- [ABOUT THIS TASK]
Across the records that follow, determine how many lines contain "usually" and give only the resulting number.

[[ EXERCISE INPUT, beginning ]]

Computed values

- c-In2O3, In-site Ir, charge 0, on the In site with 6 O at 2.18 Å, atom: In with 6 O at 2.14 to 2.22 Å, 3.3 Å from the defect: HSE06 ΔSCF on r2SCAN geometries (remark: such values missed their lab check, which had only other elements) In 3d core-level shift relative to the same site in the perfect crystal -0.11 eV, In 3d core-level binding energy shift relative to the average over In sites in the perfect crystal -0.10 eV
- amorphous In-Ga-Zn oxide (In:Ga:Zn = 1:1:4), metal with a share of the trapped electrons at an O vacancy holding one H (charge -1; with two electrons trapped on metals): r2SCAN ΔSCF (remark: not checked against measurements; a learned potential made the glass; without the cell's charged background, about 0.2 eV higher per unit of positive charge; most sites may ionize in a larger cell; some sites include a lasting rearrangement of the glass; most sites are probably less stable than at charge +1) mean In 3d core-level binding-energy shift over 8 In sites (relative to the In mean in the defect-free film) -0.48 eV, minimum In 3d core-level binding-energy shift over 8 In sites (relative to the In mean in the defect-free film) -0.98 eV, In 3d core-level binding energy shift relative to the In average in the defect-free film (maximum over 8 sites where the atom is In) -0.01 eV, mean Zn 2p core-level binding-energy shift over 10 Zn sites (relative to the Zn mean in the defect-free film) 0.00 eV, minimum Zn 2p core-level binding-energy shift over 10 Zn sites (relative to the Zn mean in the defect-free film) -0.28 eV, Zn 2p core-level binding energy shift relative to the Zn average in the defect-free film (maximum over 10 sites where the atom is Zn) 0.37 eV
- amorphous InGaZnO4 (cooled at 3 K/ps), In atom (neighbours O at 2.04, 2.11, 2.16 and 2.24 Å; H at 1.78 Å; nearest metal In at 3.09 Å; 1.78 Å from the defect) at interstitial H (charge -1; as H on metal; nearest metals In at 1.8 Å, Ga at 1.9 Å, Ga at 2.5 Å, Ga at 2.8 Å and In at 3.8 Å): HSE06 ΔSCF on r2SCAN geometries (remark: not checked against measurements; a learned potential made the glass; usually not the lowest form at this charge; includes a lasting rearrangement of the glass; without the cell's charged background, about 0.2 eV higher per unit of positive charge) XPS chemical shift ΔEb of the In 3d level relative to its mean in the defect-free film -0.11 eV
- amorphous indium-zinc oxide (1:3 In:Zn), In atom (with a share of the trapped electrons; neighbours O at 2.11, 2.24, 2.26 and 2.44 Å; nearest metal Zn at 2.74 Å; 1.89 Å from the defect) at an O vacancy (charge 0; the missing O was bonded to 1 In and 3 Zn; nearest metals Zn at 1.7 Å, In at 1.9 Å, Zn at 2.1 Å, Zn at 2.4 Å and Zn at 3.2 Å): HSE06 ΔSCF on r2SCAN geometries (remark: not checked against measurements; a learned potential made the glass; it may ionize in a larger cell) XPS chemical shift ΔEb of the In 3d level relative to its mean in the defect-free film -0.60 eV
- monoclinic HfO2 (space group P2_1/c, no. 14), In-F pair (In_{Hf}–F_{O}), charge 0, on the O site with 3 Hf at 2.04 to 2.14 Å, atom: In with 6 O at 2.10 to 2.33 Å and 1 F at 2.37 Å, part of the defect: r2SCAN ΔSCF (remark: such values missed their lab check, which had only other elements) In 3d XPS chemical shift vs. In on the Hf site (q = -1) 0.45 eV, initial-state component of the In 3d XPS chemical shift, referenced to indium substituting for hafnium in the -1 charge state 0.43 eV, final-state screening term in ΔEB(In 3d) relative to In_Hf(q = -1) 0.02 eV
- In-Ga-Zn oxide (amorphous, 10:1:1 metal atomic ratio), In atom (with a share of the trapped electrons; neighbours O at 2.07, 2.17 and 2.32 Å; nearest metal Zn at 2.65 Å; 2.45 Å from the defect) at interstitial H (charge -1; as a hydroxyl; nearest metals In at 2.4 Å, In at 2.5 Å, In at 2.6 Å, In at 2.9 Å and In at 3.1 Å): LAK ΔSCF on r2SCAN geometries (remark: not checked against measurements; a learned potential made the glass; it may ionize in a larger cell; metals trap two of the electrons, and in HSE06 such forms are almost never as stable as charge +1; without the cell's charged background, about 0.2 eV higher per unit of positive charge) XPS chemical shift ΔEb of the In 3d level relative to its mean in the defect-free film -0.50 eV
- In-Ga-Zn oxide (amorphous, 2:1:1 metal atomic ratio), In atom (with a share of the trapped electrons; neighbours O at 2.04, 2.08, 2.20 and 2.22 Å; nearest metal Zn at 2.64 Å; 2.11 Å from the defect) at an O vacancy (charge 0; the missing O was bonded to 3 In and 1 Zn; nearest metals Zn at 1.7 Å, In at 2.1 Å, In at 2.1 Å, In at 2.6 Å and In at 3.5 Å): HSE06 ΔSCF on r2SCAN geometries (remark: not checked against measurements; a learned potential made the glass) XPS chemical shift ΔEb of the In 3d level relative to its mean in the defect-free film -0.26 eV
- amorphous In-Zn oxide (In:Zn = 1:1), In atom (neighbours O at 2.07, 2.09, 2.10 and 2.23 Å; H at 1.95 Å; nearest metal In at 3.11 Å; 1.95 Å from the defect) at interstitial H (charge -1; as H on metal; nearest metals In at 2.0 Å, In at 2.0 Å, Zn at 2.8 Å, In at 2.9 Å and In at 3.8 Å): HSE06 ΔSCF on r2SCAN geometries (remark: not checked against measurements; a learned potential made the glass; usually not the lowest form at this charge; without the cell's charged background, about 0.2 eV higher per unit of positive charge) XPS chemical shift ΔEb of the In 3d level relative to its mean in the defect-free film -0.07 eV
- In-Ga-Zn oxide (amorphous, 2:2:1 metal atomic ratio), In atom (with a share of the trapped electrons; neighbours O at 2.17, 2.18, 2.20 and 2.25 Å; nearest metal Ga at 2.64 Å; 2.79 Å from the defect) at interstitial H (charge -1; as a hydroxyl; nearest metals Ga at 2.7 Å, In at 2.7 Å, In at 2.8 Å, In at 2.9 Å and In at 3.1 Å): LAK ΔSCF on r2SCAN geometries (remark: not checked against measurements; a learned potential made the glass; metals trap two of the electrons, and in HSE06 such forms are almost never as stable as charge +1; without the cell's charged background, about 0.2 eV higher per unit of positive charge) XPS chemical shift ΔEb of the In 3d level relative to its mean in the defect-free film -0.54 eV
- Al2O3/In-terminated InAs(001), In atom (bonded to 2 O at 2.05 to 2.10 Å and 2 As at 2.61 to 2.62 Å; 0.7 Å into the InAs from the interface) in a stack: PBEsol ΔSCF on HSE06 geometries (remark: atoms' shifts narrowly missed their lab check; one small model of the interface) In 3d binding energy shift relative to the average inside the InAs layer 0.06 eV, In 3d XPS shift (initial-state part, referenced to the average peak position inside the InAs) -0.34 eV, final-state (relaxation) component of the In 3d chemical shift referenced to the mean peak position inside the InAs 0.40 eV
- In-Ga-Zn oxide (amorphous, 4:1:1 metal atomic ratio), In atom (neighbours O at 2.10, 2.11, 2.13, 2.16 and 2.19 Å; nearest metal Zn at 3.06 Å; 2.42 Å from the defect) at an O vacancy (charge +2; the missing O was bonded to 3 In and 1 Zn; nearest metals In at 2.4 Å, In at 2.6 Å, Zn at 2.6 Å, In at 2.7 Å and In at 3.3 Å): HSE06 ΔSCF on r2SCAN geometries (remark: not checked against measurements; a learned potential made the glass; without the cell's charged background, about 0.2 eV higher per unit of positive charge) XPS chemical shift ΔEb of the In 3d level relative to its mean in the defect-free film 0.65 eV
- In-Ga-Zn oxide (amorphous, 2:1:2 metal atomic ratio), In atom (neighbours O at 2.09, 2.11, 2.12, 2.19 and 2.24 Å; nearest metal Ga at 3.25 Å; 2.36 Å from the defect) at an O vacancy (charge +2; the missing O was bonded to 2 In, 1 Ga and 1 Zn; nearest metals Zn at 2.0 Å, Ga at 2.4 Å, In at 2.4 Å, In at 2.4 Å and Zn at 3.2 Å): HSE06 ΔSCF on r2SCAN geometries (remark: not checked against measurements; a learned potential made the glass; includes a lasting rearrangement of the glass; without the cell's charged background, about 0.2 eV higher per unit of positive charge) XPS chemical shift ΔEb of the In 3d level relative to its mean in the defect-free film 0.71 eV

[[ EXERCISE INPUT, end ]]

- [SOLUTION TO THIS TASK]
2